WHAT TO PRODUCE =
Exact repetition of the data is the whole task.

DATA SEGMENT =
# Values estimated by a neural network for real and hypothetical materials

When double perovskite calcium orthotellurate is calculated with ML-DD-RSH-CAM with spin-orbit coupling, the predicted electronic band gap is 7.44 eV. We ran ML-HSE06 on Cu3Cr3S8 (copper chromium sulfide) (space group R-3m) and found that its predicted electronic band gap is 0.00 eV. We ran ML-HSE06 on ReRu5Si4 (rhenium ruthenium silicide) (space group P4/mmm) and found that its predicted electronic band gap is 0.00 eV. When Li2LuInTe6Se (space group P-1) is calculated with ML-HSE06, the predicted electronic band gap is 0.90 eV. When C5H6MoN8 (space group Fdd2) is calculated with ML-HSE06, the predicted electronic band gap is 2.22 eV. When Hg4Te2SeS (space group I-4) is calculated with ML-GW (G0W0@r2SCAN), the predicted electronic band gap is 0.10 eV. We ran ML-HSE06 on Cd2Zn2PSeSBr (space group Pc) and found that its predicted electronic band gap is 2.18 eV. We ran ML-HSE06 on LaY5Sb6 (lanthanum yttrium antimonide) (space group C2/m) and found that its predicted electronic band gap is 0.00 eV. We ran ML-PBE0 on Cd7CuHf8F48 (cadmium copper hafnium fluoride) (space group C2/m) and found that its predicted electronic band gap is 5.63 eV. When KY2Sb2S8 (space group Cm) is calculated with ML-HSE06, the predicted electronic band gap is 1.32 eV. When CaPbSe2 (calcium lead selenide) (space group P4/mmm) is calculated with ML-HSE06, the predicted electronic band gap is 0.97 eV. When KMoSbO6 (space group Ima2) is calculated with ML-HSE06, the predicted electronic band gap is 3.96 eV. When Ba3OTeS (space group Fdd2) is calculated with ML-HSE06, the predicted electronic band gap is 2.77 eV. We ran ML-HSE06 on ScTiTaO6 (scandium titanium tantalum oxide) (space group P312) and found that its predicted electronic band gap is 4.56 eV. We ran ML-GW (G0W0@HSE06) on LaYN2 (lanthanum yttrium nitride) (space group P31m) and found that its predicted electronic band gap is 1.84 eV. We ran ML-HSE06 on Rb3In(BrO3)6 (space group P-1) and found that its predicted electronic band gap is 5.29 eV. We ran ML-HSE06 on Y2GeS (space group P4/mmm) and found that its predicted electronic band gap is 0.00 eV. We ran ML-HSE06 on K2Fe2CoCl5F3 (space group P1) and found that its predicted electronic band gap is 3.33 eV. When Li2AgNbS4 (lithium silver niobium sulfide) (space group Pmn21) is calculated with ML-HSE06, the predicted electronic band gap is 2.86 eV. We ran ML-HSE06 on YMnRuSi2 (yttrium manganese ruthenium silicide) (space group I-4m2) and found that its predicted electronic band gap is 0.00 eV. We ran ML-HSE06 on NiAlNdO4 (space group Pnna) (remark: 4f levels left out) and found that its predicted electronic band gap is 4.44 eV. We ran ML-HSE06 on C14H12O2Se (space group C2/c) and found that its predicted electronic band gap is 3.65 eV. When BAlTeO6 (space group P-31c) is calculated with ML-HSE06, the predicted electronic band gap is 4.60 eV. We ran ML-HSEsol on CsRb2As (space group Pmmn) and found that its predicted electronic band gap is 0.59 eV.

Approximate values from a learned model for materials that may not exist (not first-principles results)

ML-r2SCAN+rVV10 run on Ca2ZrCdC [P4/mmm] finished: plasma frequency = 3.14 eV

RESULT BELOW =
# Values estimated by a neural network for real and hypothetical materials

When double perovskite calcium orthotellurate is calculated with ML-DD-RSH-CAM with spin-orbit coupling, the predicted electronic band gap is 7.44 eV. We ran ML-HSE06 on Cu3Cr3S8 (copper chromium sulfide) (space group R-3m) and found that its predicted electronic band gap is 0.00 eV. We ran ML-HSE06 on ReRu5Si4 (rhenium ruthenium silicide) (space group P4/mmm) and found that its predicted electronic band gap is 0.00 eV. When Li2LuInTe6Se (space group P-1) is calculated with ML-HSE06, the predicted electronic band gap is 0.90 eV. When C5H6MoN8 (space group Fdd2) is calculated with ML-HSE06, the predicted electronic band gap is 2.22 eV. When Hg4Te2SeS (space group I-4) is calculated with ML-GW (G0W0@r2SCAN), the predicted electronic band gap is 0.10 eV. We ran ML-HSE06 on Cd2Zn2PSeSBr (space group Pc) and found that its predicted electronic band gap is 2.18 eV. We ran ML-HSE06 on LaY5Sb6 (lanthanum yttrium antimonide) (space group C2/m) and found that its predicted electronic band gap is 0.00 eV. We ran ML-PBE0 on Cd7CuHf8F48 (cadmium copper hafnium fluoride) (space group C2/m) and found that its predicted electronic band gap is 5.63 eV. When KY2Sb2S8 (space group Cm) is calculated with ML-HSE06, the predicted electronic band gap is 1.32 eV. When CaPbSe2 (calcium lead selenide) (space group P4/mmm) is calculated with ML-HSE06, the predicted electronic band gap is 0.97 eV. When KMoSbO6 (space group Ima2) is calculated with ML-HSE06, the predicted electronic band gap is 3.96 eV. When Ba3OTeS (space group Fdd2) is calculated with ML-HSE06, the predicted electronic band gap is 2.77 eV. We ran ML-HSE06 on ScTiTaO6 (scandium titanium tantalum oxide) (space group P312) and found that its predicted electronic band gap is 4.56 eV. We ran ML-GW (G0W0@HSE06) on LaYN2 (lanthanum yttrium nitride) (space group P31m) and found that its predicted electronic band gap is 1.84 eV. We ran ML-HSE06 on Rb3In(BrO3)6 (space group P-1) and found that its predicted electronic band gap is 5.29 eV. We ran ML-HSE06 on Y2GeS (space group P4/mmm) and found that its predicted electronic band gap is 0.00 eV. We ran ML-HSE06 on K2Fe2CoCl5F3 (space group P1) and found that its predicted electronic band gap is 3.33 eV. When Li2AgNbS4 (lithium silver niobium sulfide) (space group Pmn21) is calculated with ML-HSE06, the predicted electronic band gap is 2.86 eV. We ran ML-HSE06 on YMnRuSi2 (yttrium manganese ruthenium silicide) (space group I-4m2) and found that its predicted electronic band gap is 0.00 eV. We ran ML-HSE06 on NiAlNdO4 (space group Pnna) (remark: 4f levels left out) and found that its predicted electronic band gap is 4.44 eV. We ran ML-HSE06 on C14H12O2Se (space group C2/c) and found that its predicted electronic band gap is 3.65 eV. When BAlTeO6 (space group P-31c) is calculated with ML-HSE06, the predicted electronic band gap is 4.60 eV. We ran ML-HSEsol on CsRb2As (space group Pmmn) and found that its predicted electronic band gap is 0.59 eV.

Approximate values from a learned model for materials that may not exist (not first-principles results)

ML-r2SCAN+rVV10 run on Ca2ZrCdC [P4/mmm] finished: plasma frequency = 3.14 eV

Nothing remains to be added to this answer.